> [EXERCISE PROMPT]:
Wherever a line of the records contains "height", copy that line.

Collected data entries
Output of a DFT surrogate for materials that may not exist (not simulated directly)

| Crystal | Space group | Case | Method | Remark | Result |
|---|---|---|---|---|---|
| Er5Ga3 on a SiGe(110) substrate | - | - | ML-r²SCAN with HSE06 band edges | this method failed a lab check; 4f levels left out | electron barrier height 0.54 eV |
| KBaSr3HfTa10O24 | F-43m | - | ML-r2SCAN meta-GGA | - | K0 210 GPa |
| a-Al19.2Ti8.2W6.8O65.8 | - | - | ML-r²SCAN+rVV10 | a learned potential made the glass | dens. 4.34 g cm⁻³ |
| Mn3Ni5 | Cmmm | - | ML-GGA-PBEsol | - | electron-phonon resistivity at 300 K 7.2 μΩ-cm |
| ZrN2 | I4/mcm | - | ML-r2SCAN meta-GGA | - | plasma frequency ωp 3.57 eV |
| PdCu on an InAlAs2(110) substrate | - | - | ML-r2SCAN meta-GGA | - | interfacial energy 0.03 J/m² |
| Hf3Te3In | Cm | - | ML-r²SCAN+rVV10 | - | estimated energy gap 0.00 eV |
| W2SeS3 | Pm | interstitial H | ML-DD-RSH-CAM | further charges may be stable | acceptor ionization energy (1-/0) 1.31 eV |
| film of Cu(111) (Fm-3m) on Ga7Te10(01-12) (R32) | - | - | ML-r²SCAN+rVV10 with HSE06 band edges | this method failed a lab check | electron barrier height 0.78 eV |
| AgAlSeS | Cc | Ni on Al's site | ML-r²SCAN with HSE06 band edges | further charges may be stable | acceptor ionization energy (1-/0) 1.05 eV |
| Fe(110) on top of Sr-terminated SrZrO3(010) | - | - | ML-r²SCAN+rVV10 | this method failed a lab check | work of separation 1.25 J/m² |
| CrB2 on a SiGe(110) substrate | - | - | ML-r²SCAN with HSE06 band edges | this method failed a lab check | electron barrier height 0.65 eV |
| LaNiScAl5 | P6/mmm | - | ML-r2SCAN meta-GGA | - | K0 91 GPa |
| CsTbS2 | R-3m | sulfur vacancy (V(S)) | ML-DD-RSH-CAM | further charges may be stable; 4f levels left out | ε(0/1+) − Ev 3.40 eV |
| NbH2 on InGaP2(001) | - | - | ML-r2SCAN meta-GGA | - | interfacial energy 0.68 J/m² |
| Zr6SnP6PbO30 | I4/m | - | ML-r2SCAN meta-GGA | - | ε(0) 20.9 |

> [EXERCISE ANSWER]:
| Er5Ga3 on a SiGe(110) substrate | - | - | ML-r²SCAN with HSE06 band edges | this method failed a lab check; 4f levels left out | electron barrier height 0.54 eV |
| film of Cu(111) (Fm-3m) on Ga7Te10(01-12) (R32) | - | - | ML-r²SCAN+rVV10 with HSE06 band edges | this method failed a lab check | electron barrier height 0.78 eV |
| CrB2 on a SiGe(110) substrate | - | - | ML-r²SCAN with HSE06 band edges | this method failed a lab check | electron barrier height 0.65 eV |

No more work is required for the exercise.